**Task:** After reading the entries below, copy word for word the lines from the first through the line containing "GaGe2AsTe6 (R3), relaxed", and stop there.

**Data for processing:**
Relaxed crystal structures

InGe2SbTe6 (R3), relaxed in r2SCAN+rVV10:
{"group": "R3", "cell": {"a": 7.172, "c": 21.624}, "sites": [["In", "3a", 0, 0, 0.6667], ["Sb", "3a", 0, 0, 0.3332], ["Ge", "3a", 0, 0, 0.0558], ["Ge", "3a", 0, 0, 0.9443], ["Te", "9b", 0.3497, 0.0097, 0.0904], ["Te", "9b", 0.3494, 0.3408, 0.9096]]}

GaGe2SbTe6 (R3), relaxed in r2SCAN+rVV10:
{"group": "R3", "cell": {"a": 7.081, "c": 21.353}, "sites": [["Ga", "3a", 0, 0, 0.6667], ["Sb", "3a", 0, 0, 0.3329], ["Ge", "3a", 0, 0, 0.0558], ["Ge", "3a", 0, 0, 0.943], ["Te", "9b", 0.3631, 0.0253, 0.0886], ["Te", "9b", 0.3636, 0.3403, 0.9107]]}

BiGaGe2Te6 (R3), relaxed in r2SCAN+rVV10:
{"group": "R3", "cell": {"a": 7.145, "c": 21.4}, "sites": [["Ga", "3a", 0, 0, 0.6667], ["Bi", "3a", 0, 0, 0.3332], ["Ge", "3a", 0, 0, 0.0553], ["Ge", "3a", 0, 0, 0.9427], ["Te", "9b", 0.3626, 0.0326, 0.0888], ["Te", "9b", 0.3641, 0.333, 0.9105]]}

GaGe2AsTe6 (R3), relaxed in r2SCAN+rVV10:
{"group": "R3", "cell": {"a": 6.956, "c": 21.202}, "sites": [["Ga", "3a", 0, 0, 0.6667], ["As", "3a", 0, 0, 0.3322], ["Ge", "3a", 0, 0, 0.0565], ["Ge", "3a", 0, 0, 0.9436], ["Te", "9b", 0.3641, 0.0091, 0.0868], ["Te", "9b", 0.3624, 0.3567, 0.9124]]}

TlBiGe2Te6 (R3), relaxed in r2SCAN+rVV10:
{"group": "R3", "cell": {"a": 7.261, "c": 21.554}, "sites": [["Tl", "3a", 0, 0, 0.6667], ["Bi", "3a", 0, 0, 0.3312], ["Ge", "3a", 0, 0, 0.0552], ["Ge", "3a", 0, 0, 0.942], ["Te", "9b", 0.3389, 0.002, 0.0925], ["Te", "9b", 0.3423, 0.335, 0.9052]]}

BiGa2Ge4SbTe12 (P1), relaxed in r2SCAN+rVV10:
{"group": "P1", "cell": {"a": 7.111, "b": 12.326, "c": 8.218, "alpha": 75.54, "beta": 115.6, "gamma": 89.99}, "sites": [["Ga", "1a", 0.5, 0.1667, 0], ["Ga", "1a", 0, 0.6638, 0.0003], ["Sb", "1a", -0.0009, 0.3322, -0.0017], ["Bi", "1a", 0.4996, 0.8321, -0.0002], ["Ge", "1a", 0.0831, 0.9714, 0.1672], ["Ge", "1a", 0.5832, 0.4702, 0.1664], ["Ge", "1a", 0.9135, 0.0277, 0.8287], ["Ge", "1a", 0.415, 0.5266, 0.8282], ["Te", "1a", 0.4813, 0.9705, 0.2677], ["Te", "1a", 0.9815, 0.4671, 0.265], ["Te", "1a", 0.937, 0.1234, 0.2646], ["Te", "1a", 0.4366, 0.6192, 0.2677], ["Te", "1a", 0.9845, 0.7724, 0.2687], ["Te", "1a", 0.476, 0.2735, 0.2639], ["Te", "1a", 0.0603, 0.2128, 0.7331], ["Te", "1a", 0.5627, 0.7103, 0.7305], ["Te", "1a", 0.5149, 0.0589, 0.7308], ["Te", "1a", 0.0164, 0.5549, 0.7329], ["Te", "1a", 0.0165, 0.8618, 0.7301], ["Te", "1a", 0.5241, 0.3611, 0.733]]}

GaSi2AsTe6 (R3), relaxed in r2SCAN+rVV10:
{"group": "R3", "cell": {"a": 6.895, "c": 21.261}, "sites": [["Ga", "3a", 0, 0, 0.6667], ["As", "3a", 0, 0, 0.3326], ["Si", "3a", 0, 0, 0.0539], ["Si", "3a", 0, 0, 0.9459], ["Te", "9b", 0.3548, 0.0077, 0.0861], ["Te", "9b", 0.3537, 0.348, 0.9133]]}

GaGe2SbTe6 (P312), relaxed in r2SCAN+rVV10:
{"group": "P312", "cell": {"a": 7.082, "c": 7.219}, "sites": [["Ga", "1e", "2/3", "1/3", 0], ["Sb", "1c", "1/3", "2/3", 0], ["Ge", "2g", 0, 0, 0.1664], ["Te", "6l", 0.3624, 0.0237, 0.263]]}

GaGe2SbTe6 (P1), relaxed in r2SCAN+rVV10:
{"group": "P1", "cell": {"a": 7.195, "b": 7.171, "c": 7.944, "alpha": 99.35, "beta": 70.77, "gamma": 119.97}, "sites": [["Ga", "1a", 0.5386, 0.3333, 0.3915], ["Sb", "1a", 0.3563, 0.6782, 0.9779], ["Ge", "1a", 0.9407, 0.0046, 0.2042], ["Ge", "1a", 0.0427, -0.0104, 0.8774], ["Te", "1a", 0.2254, 0.963, 0.3112], ["Te", "1a", 0.9331, 0.3599, 0.3268], ["Te", "1a", 0.5441, 0.6836, 0.329], ["Te", "1a", 0.4375, 0.3237, 0.7584], ["Te", "1a", 0.7598, 0.0133, 0.7646], ["Te", "1a", 0.0573, 0.6365, 0.7937]]}

GaGe2SbTe6 (P-31c), relaxed in r2SCAN+rVV10:
{"group": "P-31c", "cell": {"a": 7.085, "c": 14.263}, "sites": [["Ga", "2d", "2/3", "1/3", 0.25], ["Sb", "2c", "1/3", "2/3", 0.25], ["Ge", "4e", 0, 0, 0.3343], ["Te", "12i", 0.3629, 0.0248, 0.3832]]}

**Your response:**
Relaxed crystal structures

InGe2SbTe6 (R3), relaxed in r2SCAN+rVV10:
{"group": "R3", "cell": {"a": 7.172, "c": 21.624}, "sites": [["In", "3a", 0, 0, 0.6667], ["Sb", "3a", 0, 0, 0.3332], ["Ge", "3a", 0, 0, 0.0558], ["Ge", "3a", 0, 0, 0.9443], ["Te", "9b", 0.3497, 0.0097, 0.0904], ["Te", "9b", 0.3494, 0.3408, 0.9096]]}

GaGe2SbTe6 (R3), relaxed in r2SCAN+rVV10:
{"group": "R3", "cell": {"a": 7.081, "c": 21.353}, "sites": [["Ga", "3a", 0, 0, 0.6667], ["Sb", "3a", 0, 0, 0.3329], ["Ge", "3a", 0, 0, 0.0558], ["Ge", "3a", 0, 0, 0.943], ["Te", "9b", 0.3631, 0.0253, 0.0886], ["Te", "9b", 0.3636, 0.3403, 0.9107]]}

BiGaGe2Te6 (R3), relaxed in r2SCAN+rVV10:
{"group": "R3", "cell": {"a": 7.145, "c": 21.4}, "sites": [["Ga", "3a", 0, 0, 0.6667], ["Bi", "3a", 0, 0, 0.3332], ["Ge", "3a", 0, 0, 0.0553], ["Ge", "3a", 0, 0, 0.9427], ["Te", "9b", 0.3626, 0.0326, 0.0888], ["Te", "9b", 0.3641, 0.333, 0.9105]]}

GaGe2AsTe6 (R3), relaxed in r2SCAN+rVV10:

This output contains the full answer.